(Directions) Go through the entries below and print, exactly, the lines starting at the one with "edge is 2.51" and ending at the one with "Task: estimate the DD-RSH-CAM result for a nitrogen", keeping both ends and no others.

[Data provided]

DFT results

Q: What does HSE06 hybrid DFT give for a zinc vacancy in Zn₃InGaO₆ (R3m, No. 160) (site 3a at 0 0 0.12) (remark: further charges may be stable)?
A: The (3+/1+) thermodynamic transition level above the valence band edge is 0.54 eV, the (3+/1+) thermodynamic transition level below the conduction band edge is 2.26 eV, the (1+/1−) thermodynamic transition level above the valence band edge is 0.97 eV, the (1+/1−) thermodynamic transition level below the conduction band edge is 1.83 eV, the (1−/2−) thermodynamic transition level above the valence band edge is 1.31 eV and the (1−/2−) thermodynamic transition level below the conduction band edge is 1.48 eV.

Q: What does r²SCAN with HSE06 band edges give for a cerium dopant on a strontium site in orthorhombic strontium hafnate (Pnma, No. 62) (remark: further charges may be stable)?
A: The (2+/1+) thermodynamic transition level above the valence band edge is 2.33 eV, the (2+/1+) thermodynamic transition level below the conduction band edge is 3.52 eV, the (1+/0) thermodynamic transition level above the valence band edge is 5.35 eV and the (1+/0) thermodynamic transition level below the conduction band edge is 0.51 eV.

Q: What does HSE06 hybrid DFT give for a copper-on-potassium antisite in KCu₂NbSe₄ (Ama2, No. 40)?
A: The (0/1−) thermodynamic transition level above the valence band edge is 2.19 eV and the (0/1−) thermodynamic transition level below the conduction band edge is 0.02 eV.

Q: What does r²SCAN with HSE06 band edges give for a silicon-on-nitrogen antisite in calcium silicon nitride (CaSiN₂) (Pbca, No. 61) (site 8c at 0.15 0.72 0.04) (remark: further charges may be stable)?
A: The (3+/1+) thermodynamic transition level above the valence band edge is 1.50 eV, the (3+/1+) thermodynamic transition level below the conduction band edge is 3.25 eV, the (1+/0) thermodynamic transition level above the valence band edge is 1.67 eV, the (1+/0) thermodynamic transition level below the conduction band edge is 3.08 eV, the (0/1−) thermodynamic transition level above the valence band edge is 2.42 eV and the (0/1−) thermodynamic transition level below the conduction band edge is 2.33 eV.

Q: What does HSE06 hybrid DFT give for a pair made of an yttrium dopant on a titanium site and a nitrogen dopant on an oxygen site in anatase titanium dioxide?
A: The (1+/2−) thermodynamic transition level above the valence band edge is 2.43 eV and the (1+/2−) thermodynamic transition level below the conduction band edge is 1.22 eV.

Task: estimate the DD-RSH-CAM result for a potassium interstitial in KSnO(PO₄) (Pna2₁, No. 33) (remark: further charges may be stable).
Answer: (1+/0) thermodynamic transition level above the valence band edge 6.97 eV and (1+/0) thermodynamic transition level below the conduction band edge 0.83 eV

Q: What does r2SCAN meta-GGA give for a pair made of hydrogen in an interstitial position and an indium dopant on a zinc site in wurtzite zinc oxide?
A: The (2+/0) thermodynamic transition level above the valence band edge is 1.44 eV.

Q: What does HSE06 hybrid DFT give for F on O's site in NaAu(IO3)4 (P1) (site 1a at 0.85 0.34 0.55)?
A: The (1+/0) thermodynamic transition level above the valence band edge is 2.51 eV, the (1+/0) thermodynamic transition level below the conduction band edge is 1.09 eV, the (0/1−) thermodynamic transition level above the valence band edge is 2.99 eV and the (0/1−) thermodynamic transition level below the conduction band edge is 0.60 eV.

Task: estimate the DD-RSH-CAM result for a nitrogen dopant on an oxygen site in Ba₂Ti₄O₉F₂ (C2/m, No. 12) (site 4i at 0.35 0 0.44).
Answer: (1+/0) thermodynamic transition level above the valence band edge 1.10 eV, (1+/0) thermodynamic transition level below the conduction band edge 4.32 eV, (0/1−) thermodynamic transition level above the valence band edge 2.91 eV and (0/1−) thermodynamic transition level below the conduction band edge 2.51 eV

Task: estimate the r²SCAN+rVV10 with HSE06 band edges result for a hydrogen vacancy in C₈H₄F₃N (P2₁/c, No. 14) (site 4e at 0.1 0.15 0.89).
Answer: (1+/0) thermodynamic transition level above the valence band edge 2.36 eV, (1+/0) thermodynamic transition level below the conduction band edge 2.41 eV, (0/1−) thermodynamic transition level above the valence band edge 4.42 eV and (0/1−) thermodynamic transition level below the conduction band edge 0.35 eV

Q: What does r²SCAN+rVV10 with HSE06 band edges give for an aluminum vacancy in ordered In₀.₈₇₅Al₀.₁₂₅P (F-43m, No. 216) (remark: further charges may be stable)?
A: The (1+/3−) thermodynamic transition level above the valence band edge is 1.09 eV and the (1+/3−) thermodynamic transition level below the conduction band edge is 0.60 eV.

Q: What does r²SCAN+rVV10 with HSE06 band edges give for a thulium dopant on a calcium site in CaAl₂Te₄ (P4/nbm, No. 125) (remark: further charges may be stable; 4f levels left out)?
A: The (1+/0) thermodynamic transition level above the valence band edge is 1.95 eV and the (1+/0) thermodynamic transition level below the conduction band edge is 0.03 eV.

Task: estimate the HSE06 hybrid DFT result for hydrogen in an interstitial position in antifluorite potassium hexachloroplatinate.
Answer: (1+/0) thermodynamic transition level above the valence band edge 1.98 eV, (1+/0) thermodynamic transition level below the conduction band edge 1.09 eV, (0/1−) thermodynamic transition level above the valence band edge 2.57 eV and (0/1−) thermodynamic transition level below the conduction band edge 0.50 eV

[/Data provided]

(Completed exercise)
A: The (1+/0) thermodynamic transition level above the valence band edge is 2.51 eV, the (1+/0) thermodynamic transition level below the conduction band edge is 1.09 eV, the (0/1−) thermodynamic transition level above the valence band edge is 2.99 eV and the (0/1−) thermodynamic transition level below the conduction band edge is 0.60 eV.

Task: estimate the DD-RSH-CAM result for a nitrogen dopant on an oxygen site in Ba₂Ti₄O₉F₂ (C2/m, No. 12) (site 4i at 0.35 0 0.44).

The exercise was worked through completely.